Starting with the line that contains "209 | 100.0 |" and stopping after the line that contains "The program's estimate", return each line below exactly as written, with no others.

• • •

The strongest Raman mode of ordering F1-4 (P1), at 210 cm⁻¹ (A). Its kinetic energy and motion: Se 87%. The arrows give the atoms' displacements, much enlarged and seen along two edges of the cell. Those under 15% of the largest are left out.

With each line a Lorentzian of 6 cm⁻¹, an assumed width, the spectrum's peaks are as follows, in % of the tallest.

| cm⁻¹ | Height |
| --- | --- |
| 30 | 41.7 |
| 41 | 31.6 |
| 64 | 19.3 |
| 75 | 20.3 |
| 100 | 22.5 |
| 106 | 16.2 |
| 126 | 29.4 |
| 147 | 7.8 |
| 161 | 7.5 |
| 165 | 7.3 |
| 178 | 5.0 |
| 209 | 100.0 |
| 252 | 2.1 |
| 276 | 3.1 |
| 291 | 10.5 |
| 296 | 11.1 |
| 301 | 11.1 |
| 313 | 10.5 |
| 322 | 7.6 |
| 358 | 0.3 |
| 372 | 0.2 |
| 426 | 0.3 |

The Stokes Raman spectrum of a powder of ordering F1-4 (P1), for a laser at 532 nm and 300 K, with resonance left out, with an assumed width of 6 cm⁻¹. The ticks mark every real line that symmetry allows.

#### Error bars

The program's estimate of 0.425 Å² is 1% of the largest slope, 65.7 Å². An area goes as a slope's square, so the strongest lines' areas are within about 2%, and weak lines' less well.

The error bars are numerical, and rounded up. They leave out the functional's own error, which is usually the larger, and all effects of temperature.

### The polymorph's average

The Raman spectrum of each ordering that was calculated, with the share of the polymorph that it stands for at 300 K, and their mean, weighted by those shares alone. Real disorder would also widen the lines.

```
Our DFT code, r²SCAN, the Raman tensors by third-order perturbation theory: 64 atoms (Pm at rest), 2×2×2 k-points, 500 eV, 16.6 min on one NVIDIA H100 GPU
Our DFT code, r²SCAN, the Raman tensors by third-order perturbation theory: 64 atoms (P1 at rest), 2×2×2 k-points, 500 eV, 15.3 min on one NVIDIA H100 GPU
```

### Limits

The polarisability is the static one. Widths are assumed, and overtones and longitudinal lines are left out.

      1.87593      0.24516     18.11687        -0.058338      0.027045     -0.035710
      3.36405      3.67175     18.18418        -0.060372      0.035795      0.022377
      9.30726      3.19276     18.18872         0.070241     -0.027175      0.053436
      4.88669      7.14349     18.10422        -0.071778      0.023853     -0.015703
     12.28956     10.08740     18.22320         0.053401     -0.028350      0.044217
     10.78149      6.64009     18.22717         0.067030     -0.022878      0.051827
      6.14209      2.48918     19.63071         0.022426      0.000209      0.035008
      7.60708      5.97350     19.62604         0.020928     -0.006017      0.035951
      9.12141      9.41511     19.63572         0.034030     -0.026637      0.034902
      4.44793      5.30255     21.14122        -0.096917      0.006670      0.062220
      5.81152      8.79823     21.09091        -0.083795      0.024797      0.091747
      2.97657      1.79352     21.16773        -0.088921      0.081986      0.057135
      8.69848      7.55742     13.48845        -0.019672      0.009291      0.054750
      1.73608      2.36890     15.69230        -0.010978     -0.006990     -0.002373
      4.71737      9.22646     15.70404         0.018893      0.022456     -0.023400
     12.50543      7.88796     20.45721         0.028552     -0.012048     -0.038967
      9.37377      3.12538     10.14697         0.047121     -0.021879      0.031477
     10.92611      6.58912     10.14900         0.040814     -0.017378      0.031611
     12.38088     10.06852     10.15099         0.037962     -0.033335      0.038632
      4.69166      7.23987     11.74152        -0.014111     -0.002618      0.003961
      3.16861      3.76677     11.74809        -0.004216      0.002635     -0.003575
      1.67034      0.30013     11.75578        -0.011957      0.013166      0.003911
     10.20757      8.93656     17.41527        -0.009122      0.008996      0.027649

• • •

REPLY:
| 209 | 100.0 |
| 252 | 2.1 |
| 276 | 3.1 |
| 291 | 10.5 |
| 296 | 11.1 |
| 301 | 11.1 |
| 313 | 10.5 |
| 322 | 7.6 |
| 358 | 0.3 |
| 372 | 0.2 |
| 426 | 0.3 |

The Stokes Raman spectrum of a powder of ordering F1-4 (P1), for a laser at 532 nm and 300 K, with resonance left out, with an assumed width of 6 cm⁻¹. The ticks mark every real line that symmetry allows.

#### Error bars

The program's estimate of 0.425 Å² is 1% of the largest slope, 65.7 Å². An area goes as a slope's square, so the strongest lines' areas are within about 2%, and weak lines' less well.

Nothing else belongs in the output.